Exercise brief: Find the word "stable" in the records and copy every line where it occurs.

Data provided:
{"formula": "SnNaLa3S7", "sg": "P6_3", "xc": "ML-DFT (r2SCAN)", "static permittivity": 16.2}
{"formula": "Ag with Ga in solid solution (850 K)", "xc": "ML-DFT (r2SCAN)", "free energy of segregation to grain boundaries [eV]": -0.19}
{"formula": "glassy GeSbSe (atomic ratio Ge:Sb:Se = 29:25:46)", "xc": "ML-hybrid DFT (HSE06)", "remark": "a learned potential made the glass", "predicted gap without tail states [eV]": 1.59}
{"formula": "AlPd(110) slab", "sg": "Pnma", "xc": "ML-DFT (r2SCAN)", "surface energy [J/m2]": 1.46}
{"formula": "Sc6HfP7", "sg": "Pmma", "xc": "ML-DFT (r2SCAN)", "phonon-limited resistivity at 300 K [μΩ cm]": 19.0}
{"formula": "lanthanum(001) on TaN-terminated tantalum nitride (0001) (ε-TaN structure)", "xc": "ML-r²SCAN+rVV10", "remark": "this method failed a lab check", "work of separation [J/m²]": 3.52}
{"formula": "Tl3AlY12O4", "sg": "Ibam", "xc": "ML-DFT (r2SCAN)", "phonon-limited resistivity at 300 K [μΩ cm]": 90}
{"formula": "La4Si2O7Te3", "sg": "I4_1/amd", "case": "C substituting for Te (C_Te), at the allowed chemical potentials that minimize its formation energy", "xc": "ML-r²SCAN with HSE06 band edges", "remark": "further charges may be stable", "formation energy with Fermi level in mid gap [eV]": 4.48}
{"formula": "silver gallium selenide (101)/ferroelectric orthorhombic hafnium oxide (100) interface", "xc": "ML-r²SCAN+rVV10 with HSE06 band edges", "valence offset (film less substrate) [eV]": 3.18}
{"formula": "ThSrS3(100) slab", "sg": "Pnma", "case": "from the bulk band edges", "xc": "ML-DFT (r2SCAN)", "ionization energy [eV]": 6.22}
{"formula": "RhMg5(001) slab", "sg": "C2/m", "xc": "ML-DFT (r2SCAN)", "work function [eV]": 3.40}
{"formula": "Li4P2S6", "sg": "P-3m1", "case": "N on S's site", "xc": "ML-r²SCAN with HSE06 band edges", "remark": "further charges may be stable", "transition level above valence band (+1/0) [eV]": 0.41}
{"formula": "AlCo5B4", "sg": "Imm2", "xc": "ML-DFT (r2SCAN)", "plasma frequency [eV]": 2.80}
{"formula": "film of MoNi4 on 4H-SiC(0001)", "xc": "ML-r²SCAN with HSE06 band edges", "remark": "this method failed a lab check", "electron barrier [eV]": 1.54}
{"formula": "CrSBr (chromium sulfide bromide)", "sg": "P-3m1", "case": "(0001) face", "xc": "ML-r²SCAN+rVV10", "surface energy [J/m2]": 0.13}
{"formula": "Ga2Au8Cr", "sg": "Pmmm", "xc": "ML-DFT (r2SCAN)", "plasma frequency [eV]": 5.07}
{"formula": "Li5H4F", "sg": "R-3m", "xc": "ML-DFT (r2SCAN)", "static permittivity": 11.2}
{"formula": "TaInZn2S6", "sg": "R3", "xc": "ML-DFT (r2SCAN)", "predicted band gap [eV]": 1.11}
{"formula": "boron arsenide (110)/KErTe2(10-11) interface", "xc": "ML-r²SCAN+rVV10 with HSE06 band edges", "remark": "4f levels left out", "valence offset (film less substrate) [eV]": 0.16}
{"formula": "bcc calcium", "case": "dilute Ge impurity", "xc": "ML-DFT (r2SCAN)", "heat of solution from its element [eV]": -0.88}
{"formula": "titanium monosilicide (110)/trigonal silica(10-10) interface", "xc": "ML-r²SCAN+rVV10", "remark": "this method failed a lab check", "work of separation [J/m²]": 2.45}
{"formula": "PdSrSi", "sg": "Pnma", "xc": "ML-DFT (r2SCAN)", "phonon-limited resistivity at 300 K [μΩ cm]": 49}
{"formula": "La2YbO4Br", "sg": "I23", "case": "T = 300 K", "xc": "ML-DFT (r2SCAN)", "isotopically pure lattice thermal conductivity [W/(m K)]": 3.5}
{"formula": "Ti5Si3 on β-Ga2O3(100)", "xc": "ML-r²SCAN with HSE06 band edges", "remark": "this method failed a lab check", "electron barrier [eV]": 0.14}
{"formula": "SrNa4BaSe4(111) slab", "sg": "P-42m", "xc": "ML-r²SCAN+rVV10", "ionization energy [eV]": 4.22}
{"formula": "YRbS2", "sg": "R-3m", "case": "F substituting for S (F_S)", "xc": "ML-r²SCAN+rVV10 with HSE06 band edges", "remark": "further charges may be stable", "transition level above valence band (+1/0) [eV]": 3.20}
{"formula": "cubic hafnium oxide (110)/tin monoxide (001) interface", "xc": "ML-r²SCAN+rVV10", "remark": "this method failed a lab check", "work of separation [J/m²]": 0.54}
{"formula": "Cr2Si3", "sg": "I4/mmm", "xc": "ML-DFT (r2SCAN)", "bulk modulus [GPa]": 208}
{"formula": "BaxPb1−xHfO3 (x = 0.5)/SrxPb1−xSnO3 (x = 0.5) interface on SrSnO3(001)", "xc": "an ML model of a dielectric-dependent hybrid with spin–orbit coupling", "remark": "this method failed a lab check", "electron barrier from the first layer into the second [eV]": -1.01}
{"formula": "V2ZrCaO8", "sg": "I-4m2", "case": "N substituting for O (N_O)", "xc": "ML-hybrid DFT (HSE06)", "remark": "further charges may be stable", "transition level above valence band (0/-1) [eV]": 1.97}
{"formula": "MoPb in contact with a-SiO2", "xc": "ML-DFT (r2SCAN)", "remark": "a learned potential made the glass", "unrelaxed work of separation [J/m²]": 0.07}
{"formula": "ZrSb", "sg": "R-3m", "xc": "ML-hybrid DFT (HSE06)", "predicted band gap [eV]": 0.00}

Reply to the exercise:
{"formula": "La4Si2O7Te3", "sg": "I4_1/amd", "case": "C substituting for Te (C_Te), at the allowed chemical potentials that minimize its formation energy", "xc": "ML-r²SCAN with HSE06 band edges", "remark": "further charges may be stable", "formation energy with Fermi level in mid gap [eV]": 4.48}
{"formula": "Li4P2S6", "sg": "P-3m1", "case": "N on S's site", "xc": "ML-r²SCAN with HSE06 band edges", "remark": "further charges may be stable", "transition level above valence band (+1/0) [eV]": 0.41}
{"formula": "YRbS2", "sg": "R-3m", "case": "F substituting for S (F_S)", "xc": "ML-r²SCAN+rVV10 with HSE06 band edges", "remark": "further charges may be stable", "transition level above valence band (+1/0) [eV]": 3.20}
{"formula": "V2ZrCaO8", "sg": "I-4m2", "case": "N substituting for O (N_O)", "xc": "ML-hybrid DFT (HSE06)", "remark": "further charges may be stable", "transition level above valence band (0/-1) [eV]": 1.97}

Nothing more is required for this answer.